**TASK BRIEF:** From the records below, transcribe only the lines running from the one with "BaCaMnS3 (space group" through the one with "strontium tantalum oxynitride". Keep both of those end lines.

─── EXERCISE DATA ───

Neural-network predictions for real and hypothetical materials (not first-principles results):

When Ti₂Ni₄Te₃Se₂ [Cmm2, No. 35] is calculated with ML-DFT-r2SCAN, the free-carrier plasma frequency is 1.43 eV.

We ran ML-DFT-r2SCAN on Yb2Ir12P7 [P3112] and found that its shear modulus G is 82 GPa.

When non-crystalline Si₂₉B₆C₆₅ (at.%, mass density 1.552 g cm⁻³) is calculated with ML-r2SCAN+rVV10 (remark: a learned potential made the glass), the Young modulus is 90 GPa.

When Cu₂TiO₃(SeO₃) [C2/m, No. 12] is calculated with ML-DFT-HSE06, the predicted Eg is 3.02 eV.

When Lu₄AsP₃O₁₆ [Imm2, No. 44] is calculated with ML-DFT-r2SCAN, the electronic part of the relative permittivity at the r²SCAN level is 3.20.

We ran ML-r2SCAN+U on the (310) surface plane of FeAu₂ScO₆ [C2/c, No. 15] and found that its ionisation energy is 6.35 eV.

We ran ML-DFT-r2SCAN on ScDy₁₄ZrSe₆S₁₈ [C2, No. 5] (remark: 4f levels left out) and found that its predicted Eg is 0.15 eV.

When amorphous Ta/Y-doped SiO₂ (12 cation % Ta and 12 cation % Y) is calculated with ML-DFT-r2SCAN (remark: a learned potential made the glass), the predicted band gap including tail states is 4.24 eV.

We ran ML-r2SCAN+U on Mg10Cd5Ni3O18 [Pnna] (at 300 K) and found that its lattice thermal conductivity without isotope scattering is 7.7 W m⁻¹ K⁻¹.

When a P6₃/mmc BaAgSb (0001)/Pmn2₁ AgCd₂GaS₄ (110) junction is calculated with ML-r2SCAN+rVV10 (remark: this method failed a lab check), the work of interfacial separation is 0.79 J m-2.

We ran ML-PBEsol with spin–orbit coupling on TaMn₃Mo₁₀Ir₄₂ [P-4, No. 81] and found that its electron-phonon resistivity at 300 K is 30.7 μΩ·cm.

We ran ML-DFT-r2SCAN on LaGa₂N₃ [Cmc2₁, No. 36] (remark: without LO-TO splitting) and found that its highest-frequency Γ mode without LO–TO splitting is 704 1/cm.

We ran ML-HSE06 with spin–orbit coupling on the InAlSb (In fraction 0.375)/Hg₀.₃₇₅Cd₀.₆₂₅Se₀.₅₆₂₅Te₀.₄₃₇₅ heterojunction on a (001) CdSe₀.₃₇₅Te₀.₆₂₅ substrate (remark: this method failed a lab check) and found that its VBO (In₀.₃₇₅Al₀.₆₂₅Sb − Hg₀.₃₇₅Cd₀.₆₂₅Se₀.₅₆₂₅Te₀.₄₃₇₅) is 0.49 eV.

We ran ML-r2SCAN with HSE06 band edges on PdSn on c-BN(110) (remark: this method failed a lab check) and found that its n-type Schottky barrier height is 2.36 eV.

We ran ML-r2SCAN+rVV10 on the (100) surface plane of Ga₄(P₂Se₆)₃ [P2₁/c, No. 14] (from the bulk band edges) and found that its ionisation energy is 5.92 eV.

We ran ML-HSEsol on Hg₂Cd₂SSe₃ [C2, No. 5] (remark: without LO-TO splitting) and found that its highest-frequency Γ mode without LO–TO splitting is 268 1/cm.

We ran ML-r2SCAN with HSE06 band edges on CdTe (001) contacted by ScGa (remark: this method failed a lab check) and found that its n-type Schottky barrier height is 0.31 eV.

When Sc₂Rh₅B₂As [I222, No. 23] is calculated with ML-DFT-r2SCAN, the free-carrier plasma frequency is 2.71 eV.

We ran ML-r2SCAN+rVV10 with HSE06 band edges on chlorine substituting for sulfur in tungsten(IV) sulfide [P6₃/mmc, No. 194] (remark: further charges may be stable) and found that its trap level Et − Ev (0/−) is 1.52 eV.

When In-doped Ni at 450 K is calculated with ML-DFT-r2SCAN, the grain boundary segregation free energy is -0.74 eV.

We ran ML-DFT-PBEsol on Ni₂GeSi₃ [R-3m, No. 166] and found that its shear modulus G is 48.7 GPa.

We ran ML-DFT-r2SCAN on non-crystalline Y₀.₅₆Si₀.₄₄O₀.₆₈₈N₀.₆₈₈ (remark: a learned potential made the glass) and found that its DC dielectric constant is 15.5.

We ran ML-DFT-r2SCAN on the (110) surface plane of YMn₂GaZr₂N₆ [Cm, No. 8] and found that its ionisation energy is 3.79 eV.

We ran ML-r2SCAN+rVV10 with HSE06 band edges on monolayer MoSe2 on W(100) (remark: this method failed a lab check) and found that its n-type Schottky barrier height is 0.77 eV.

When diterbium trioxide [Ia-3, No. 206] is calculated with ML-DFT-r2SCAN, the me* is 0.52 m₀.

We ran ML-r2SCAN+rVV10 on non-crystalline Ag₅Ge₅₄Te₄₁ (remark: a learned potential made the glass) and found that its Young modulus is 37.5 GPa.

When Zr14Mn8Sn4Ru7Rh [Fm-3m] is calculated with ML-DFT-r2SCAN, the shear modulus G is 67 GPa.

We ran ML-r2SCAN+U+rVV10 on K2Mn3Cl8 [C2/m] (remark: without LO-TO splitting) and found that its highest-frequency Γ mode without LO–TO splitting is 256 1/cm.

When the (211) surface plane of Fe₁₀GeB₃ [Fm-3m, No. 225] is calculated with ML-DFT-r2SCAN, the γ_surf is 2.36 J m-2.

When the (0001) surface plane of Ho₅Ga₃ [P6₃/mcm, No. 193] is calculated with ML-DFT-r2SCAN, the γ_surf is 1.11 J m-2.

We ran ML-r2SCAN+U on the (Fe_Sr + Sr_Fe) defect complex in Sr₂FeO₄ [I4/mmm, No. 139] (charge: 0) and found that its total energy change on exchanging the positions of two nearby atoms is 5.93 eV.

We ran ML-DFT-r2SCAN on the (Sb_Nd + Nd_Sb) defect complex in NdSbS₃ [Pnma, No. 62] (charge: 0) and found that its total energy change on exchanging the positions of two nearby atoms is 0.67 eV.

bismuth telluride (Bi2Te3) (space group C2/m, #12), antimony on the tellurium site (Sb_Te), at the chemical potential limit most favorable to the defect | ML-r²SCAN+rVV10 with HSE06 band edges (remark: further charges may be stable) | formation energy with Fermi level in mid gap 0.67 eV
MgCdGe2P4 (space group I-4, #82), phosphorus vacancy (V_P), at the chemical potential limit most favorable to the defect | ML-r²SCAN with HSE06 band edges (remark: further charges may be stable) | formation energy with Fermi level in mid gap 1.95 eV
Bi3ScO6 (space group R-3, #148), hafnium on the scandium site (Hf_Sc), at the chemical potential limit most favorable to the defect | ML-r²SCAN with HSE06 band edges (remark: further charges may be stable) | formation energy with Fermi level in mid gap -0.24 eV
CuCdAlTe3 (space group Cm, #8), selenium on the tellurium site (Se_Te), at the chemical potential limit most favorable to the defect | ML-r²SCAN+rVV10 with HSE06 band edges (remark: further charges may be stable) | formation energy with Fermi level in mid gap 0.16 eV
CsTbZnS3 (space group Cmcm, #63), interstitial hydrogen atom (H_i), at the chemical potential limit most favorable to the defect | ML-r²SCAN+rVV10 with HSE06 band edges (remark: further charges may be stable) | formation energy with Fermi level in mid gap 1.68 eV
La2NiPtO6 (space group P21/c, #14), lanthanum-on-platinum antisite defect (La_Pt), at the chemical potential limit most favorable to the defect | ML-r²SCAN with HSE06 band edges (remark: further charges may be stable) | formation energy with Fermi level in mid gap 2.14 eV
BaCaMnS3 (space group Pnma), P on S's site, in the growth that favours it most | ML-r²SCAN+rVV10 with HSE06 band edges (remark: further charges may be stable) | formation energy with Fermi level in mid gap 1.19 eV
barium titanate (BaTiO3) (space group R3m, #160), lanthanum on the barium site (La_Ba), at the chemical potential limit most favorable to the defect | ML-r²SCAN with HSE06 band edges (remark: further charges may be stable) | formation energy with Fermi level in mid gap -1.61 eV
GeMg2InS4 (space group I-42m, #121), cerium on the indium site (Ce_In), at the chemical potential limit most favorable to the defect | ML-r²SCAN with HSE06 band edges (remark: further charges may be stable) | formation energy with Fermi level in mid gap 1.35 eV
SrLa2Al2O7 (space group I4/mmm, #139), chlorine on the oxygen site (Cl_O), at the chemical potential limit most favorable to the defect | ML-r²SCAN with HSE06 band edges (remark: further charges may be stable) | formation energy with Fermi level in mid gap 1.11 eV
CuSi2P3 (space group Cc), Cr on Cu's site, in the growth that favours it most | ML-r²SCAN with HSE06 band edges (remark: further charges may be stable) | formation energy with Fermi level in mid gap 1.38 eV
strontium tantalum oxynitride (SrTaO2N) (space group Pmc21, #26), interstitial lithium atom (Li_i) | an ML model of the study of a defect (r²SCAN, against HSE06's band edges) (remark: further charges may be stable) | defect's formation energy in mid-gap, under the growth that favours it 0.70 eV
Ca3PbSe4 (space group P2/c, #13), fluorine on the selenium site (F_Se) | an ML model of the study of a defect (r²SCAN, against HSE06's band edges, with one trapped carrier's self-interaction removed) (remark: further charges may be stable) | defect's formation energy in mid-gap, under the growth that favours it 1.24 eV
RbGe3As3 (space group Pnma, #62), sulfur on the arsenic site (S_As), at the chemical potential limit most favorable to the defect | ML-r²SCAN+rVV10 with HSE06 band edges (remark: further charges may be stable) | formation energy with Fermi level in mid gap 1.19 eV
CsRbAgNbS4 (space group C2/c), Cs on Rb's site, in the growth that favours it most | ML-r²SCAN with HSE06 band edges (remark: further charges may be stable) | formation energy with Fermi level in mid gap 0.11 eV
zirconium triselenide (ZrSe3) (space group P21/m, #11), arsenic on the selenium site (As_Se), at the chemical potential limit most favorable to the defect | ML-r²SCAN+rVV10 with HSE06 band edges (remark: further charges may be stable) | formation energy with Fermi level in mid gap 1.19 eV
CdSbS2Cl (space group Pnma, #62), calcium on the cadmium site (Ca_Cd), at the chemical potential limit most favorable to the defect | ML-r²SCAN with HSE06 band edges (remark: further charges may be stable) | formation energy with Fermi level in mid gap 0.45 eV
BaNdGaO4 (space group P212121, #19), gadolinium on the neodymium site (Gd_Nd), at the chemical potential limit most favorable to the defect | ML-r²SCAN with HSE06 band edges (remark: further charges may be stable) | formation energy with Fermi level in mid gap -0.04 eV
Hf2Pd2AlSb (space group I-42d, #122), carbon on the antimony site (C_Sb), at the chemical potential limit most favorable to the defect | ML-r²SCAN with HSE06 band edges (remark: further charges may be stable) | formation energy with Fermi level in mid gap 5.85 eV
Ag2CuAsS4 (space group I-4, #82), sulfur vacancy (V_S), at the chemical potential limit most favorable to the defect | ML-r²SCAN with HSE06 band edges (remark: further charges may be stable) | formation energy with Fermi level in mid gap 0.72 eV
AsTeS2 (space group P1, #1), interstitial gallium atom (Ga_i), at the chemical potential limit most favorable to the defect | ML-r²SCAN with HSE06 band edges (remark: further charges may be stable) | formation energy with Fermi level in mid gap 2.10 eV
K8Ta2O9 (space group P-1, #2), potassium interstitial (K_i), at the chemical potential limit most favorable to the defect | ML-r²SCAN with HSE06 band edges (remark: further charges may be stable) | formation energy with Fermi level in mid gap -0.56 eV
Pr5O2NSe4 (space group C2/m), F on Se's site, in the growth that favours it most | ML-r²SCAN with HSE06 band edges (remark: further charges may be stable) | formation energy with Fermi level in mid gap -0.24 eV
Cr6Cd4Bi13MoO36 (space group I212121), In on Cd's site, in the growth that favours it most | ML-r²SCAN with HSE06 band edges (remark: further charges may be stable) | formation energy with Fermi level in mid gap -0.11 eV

───

**WRITTEN ANSWER:**
BaCaMnS3 (space group Pnma), P on S's site, in the growth that favours it most | ML-r²SCAN+rVV10 with HSE06 band edges (remark: further charges may be stable) | formation energy with Fermi level in mid gap 1.19 eV
barium titanate (BaTiO3) (space group R3m, #160), lanthanum on the barium site (La_Ba), at the chemical potential limit most favorable to the defect | ML-r²SCAN with HSE06 band edges (remark: further charges may be stable) | formation energy with Fermi level in mid gap -1.61 eV
GeMg2InS4 (space group I-42m, #121), cerium on the indium site (Ce_In), at the chemical potential limit most favorable to the defect | ML-r²SCAN with HSE06 band edges (remark: further charges may be stable) | formation energy with Fermi level in mid gap 1.35 eV
SrLa2Al2O7 (space group I4/mmm, #139), chlorine on the oxygen site (Cl_O), at the chemical potential limit most favorable to the defect | ML-r²SCAN with HSE06 band edges (remark: further charges may be stable) | formation energy with Fermi level in mid gap 1.11 eV
CuSi2P3 (space group Cc), Cr on Cu's site, in the growth that favours it most | ML-r²SCAN with HSE06 band edges (remark: further charges may be stable) | formation energy with Fermi level in mid gap 1.38 eV
strontium tantalum oxynitride (SrTaO2N) (space group Pmc21, #26), interstitial lithium atom (Li_i) | an ML model of the study of a defect (r²SCAN, against HSE06's band edges) (remark: further charges may be stable) | defect's formation energy in mid-gap, under the growth that favours it 0.70 eV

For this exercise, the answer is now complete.